Give back the entire listing exactly as it was provided.

*** Entries supplied Section Begins ***

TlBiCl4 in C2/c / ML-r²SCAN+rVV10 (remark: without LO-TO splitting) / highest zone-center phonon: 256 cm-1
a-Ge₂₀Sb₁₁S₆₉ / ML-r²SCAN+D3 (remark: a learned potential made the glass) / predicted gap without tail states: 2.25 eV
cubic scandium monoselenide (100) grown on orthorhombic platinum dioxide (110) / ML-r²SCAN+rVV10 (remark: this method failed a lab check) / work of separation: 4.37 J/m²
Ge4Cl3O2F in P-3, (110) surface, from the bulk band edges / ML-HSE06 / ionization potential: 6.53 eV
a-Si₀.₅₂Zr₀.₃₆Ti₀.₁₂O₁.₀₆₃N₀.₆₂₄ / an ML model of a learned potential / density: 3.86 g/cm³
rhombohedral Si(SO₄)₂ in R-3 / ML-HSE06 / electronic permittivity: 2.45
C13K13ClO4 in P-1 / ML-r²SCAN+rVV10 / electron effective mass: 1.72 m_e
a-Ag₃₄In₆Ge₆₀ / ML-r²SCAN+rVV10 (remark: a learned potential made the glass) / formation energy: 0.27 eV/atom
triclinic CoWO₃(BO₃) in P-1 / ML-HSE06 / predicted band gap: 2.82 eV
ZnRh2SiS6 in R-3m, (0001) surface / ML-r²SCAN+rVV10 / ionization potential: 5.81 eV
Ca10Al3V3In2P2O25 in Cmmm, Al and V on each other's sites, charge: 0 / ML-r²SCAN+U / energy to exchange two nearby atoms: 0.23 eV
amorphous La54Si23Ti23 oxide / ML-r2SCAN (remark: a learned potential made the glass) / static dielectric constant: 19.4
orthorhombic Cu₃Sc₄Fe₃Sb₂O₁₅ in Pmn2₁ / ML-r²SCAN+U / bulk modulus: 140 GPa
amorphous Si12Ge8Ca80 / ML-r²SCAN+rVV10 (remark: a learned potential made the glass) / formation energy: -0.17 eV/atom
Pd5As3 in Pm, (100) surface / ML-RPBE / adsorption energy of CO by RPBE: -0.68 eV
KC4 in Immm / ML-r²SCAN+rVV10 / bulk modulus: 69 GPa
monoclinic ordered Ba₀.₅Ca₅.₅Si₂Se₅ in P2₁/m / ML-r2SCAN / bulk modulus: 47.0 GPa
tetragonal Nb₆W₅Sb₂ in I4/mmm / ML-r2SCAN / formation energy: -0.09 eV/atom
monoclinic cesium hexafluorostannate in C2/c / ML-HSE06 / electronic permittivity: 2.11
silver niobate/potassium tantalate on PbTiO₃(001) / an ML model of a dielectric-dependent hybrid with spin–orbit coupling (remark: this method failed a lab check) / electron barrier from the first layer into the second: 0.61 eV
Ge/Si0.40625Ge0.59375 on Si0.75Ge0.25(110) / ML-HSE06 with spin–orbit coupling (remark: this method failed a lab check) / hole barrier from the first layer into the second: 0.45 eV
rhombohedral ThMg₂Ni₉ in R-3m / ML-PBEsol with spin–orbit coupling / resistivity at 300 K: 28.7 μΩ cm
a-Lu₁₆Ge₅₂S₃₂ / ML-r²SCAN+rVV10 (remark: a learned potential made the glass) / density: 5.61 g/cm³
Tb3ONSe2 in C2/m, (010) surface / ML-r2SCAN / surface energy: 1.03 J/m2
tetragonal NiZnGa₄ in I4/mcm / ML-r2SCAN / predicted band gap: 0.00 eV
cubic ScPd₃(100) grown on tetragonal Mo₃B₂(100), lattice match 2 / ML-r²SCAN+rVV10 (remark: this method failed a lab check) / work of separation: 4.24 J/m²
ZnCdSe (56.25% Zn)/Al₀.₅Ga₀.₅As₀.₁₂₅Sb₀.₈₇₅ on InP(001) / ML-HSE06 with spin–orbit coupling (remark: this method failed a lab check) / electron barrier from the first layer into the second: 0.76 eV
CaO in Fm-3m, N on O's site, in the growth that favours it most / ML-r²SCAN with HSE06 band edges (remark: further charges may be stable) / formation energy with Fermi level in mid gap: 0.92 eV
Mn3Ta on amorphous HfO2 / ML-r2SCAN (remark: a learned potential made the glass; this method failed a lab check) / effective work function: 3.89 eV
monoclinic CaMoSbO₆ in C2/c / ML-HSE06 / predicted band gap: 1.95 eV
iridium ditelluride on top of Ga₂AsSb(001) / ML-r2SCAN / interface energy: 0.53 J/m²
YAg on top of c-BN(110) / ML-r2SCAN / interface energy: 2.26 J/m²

*** Entries supplied Section Ends ***

> Result:
TlBiCl4 in C2/c / ML-r²SCAN+rVV10 (remark: without LO-TO splitting) / highest zone-center phonon: 256 cm-1
a-Ge₂₀Sb₁₁S₆₉ / ML-r²SCAN+D3 (remark: a learned potential made the glass) / predicted gap without tail states: 2.25 eV
cubic scandium monoselenide (100) grown on orthorhombic platinum dioxide (110) / ML-r²SCAN+rVV10 (remark: this method failed a lab check) / work of separation: 4.37 J/m²
Ge4Cl3O2F in P-3, (110) surface, from the bulk band edges / ML-HSE06 / ionization potential: 6.53 eV
a-Si₀.₅₂Zr₀.₃₆Ti₀.₁₂O₁.₀₆₃N₀.₆₂₄ / an ML model of a learned potential / density: 3.86 g/cm³
rhombohedral Si(SO₄)₂ in R-3 / ML-HSE06 / electronic permittivity: 2.45
C13K13ClO4 in P-1 / ML-r²SCAN+rVV10 / electron effective mass: 1.72 m_e
a-Ag₃₄In₆Ge₆₀ / ML-r²SCAN+rVV10 (remark: a learned potential made the glass) / formation energy: 0.27 eV/atom
triclinic CoWO₃(BO₃) in P-1 / ML-HSE06 / predicted band gap: 2.82 eV
ZnRh2SiS6 in R-3m, (0001) surface / ML-r²SCAN+rVV10 / ionization potential: 5.81 eV
Ca10Al3V3In2P2O25 in Cmmm, Al and V on each other's sites, charge: 0 / ML-r²SCAN+U / energy to exchange two nearby atoms: 0.23 eV
amorphous La54Si23Ti23 oxide / ML-r2SCAN (remark: a learned potential made the glass) / static dielectric constant: 19.4
orthorhombic Cu₃Sc₄Fe₃Sb₂O₁₅ in Pmn2₁ / ML-r²SCAN+U / bulk modulus: 140 GPa
amorphous Si12Ge8Ca80 / ML-r²SCAN+rVV10 (remark: a learned potential made the glass) / formation energy: -0.17 eV/atom
Pd5As3 in Pm, (100) surface / ML-RPBE / adsorption energy of CO by RPBE: -0.68 eV
KC4 in Immm / ML-r²SCAN+rVV10 / bulk modulus: 69 GPa
monoclinic ordered Ba₀.₅Ca₅.₅Si₂Se₅ in P2₁/m / ML-r2SCAN / bulk modulus: 47.0 GPa
tetragonal Nb₆W₅Sb₂ in I4/mmm / ML-r2SCAN / formation energy: -0.09 eV/atom
monoclinic cesium hexafluorostannate in C2/c / ML-HSE06 / electronic permittivity: 2.11
silver niobate/potassium tantalate on PbTiO₃(001) / an ML model of a dielectric-dependent hybrid with spin–orbit coupling (remark: this method failed a lab check) / electron barrier from the first layer into the second: 0.61 eV
Ge/Si0.40625Ge0.59375 on Si0.75Ge0.25(110) / ML-HSE06 with spin–orbit coupling (remark: this method failed a lab check) / hole barrier from the first layer into the second: 0.45 eV
rhombohedral ThMg₂Ni₉ in R-3m / ML-PBEsol with spin–orbit coupling / resistivity at 300 K: 28.7 μΩ cm
a-Lu₁₆Ge₅₂S₃₂ / ML-r²SCAN+rVV10 (remark: a learned potential made the glass) / density: 5.61 g/cm³
Tb3ONSe2 in C2/m, (010) surface / ML-r2SCAN / surface energy: 1.03 J/m2
tetragonal NiZnGa₄ in I4/mcm / ML-r2SCAN / predicted band gap: 0.00 eV
cubic ScPd₃(100) grown on tetragonal Mo₃B₂(100), lattice match 2 / ML-r²SCAN+rVV10 (remark: this method failed a lab check) / work of separation: 4.24 J/m²
ZnCdSe (56.25% Zn)/Al₀.₅Ga₀.₅As₀.₁₂₅Sb₀.₈₇₅ on InP(001) / ML-HSE06 with spin–orbit coupling (remark: this method failed a lab check) / electron barrier from the first layer into the second: 0.76 eV
CaO in Fm-3m, N on O's site, in the growth that favours it most / ML-r²SCAN with HSE06 band edges (remark: further charges may be stable) / formation energy with Fermi level in mid gap: 0.92 eV
Mn3Ta on amorphous HfO2 / ML-r2SCAN (remark: a learned potential made the glass; this method failed a lab check) / effective work function: 3.89 eV
monoclinic CaMoSbO₆ in C2/c / ML-HSE06 / predicted band gap: 1.95 eV
iridium ditelluride on top of Ga₂AsSb(001) / ML-r2SCAN / interface energy: 0.53 J/m²
YAg on top of c-BN(110) / ML-r2SCAN / interface energy: 2.26 J/m²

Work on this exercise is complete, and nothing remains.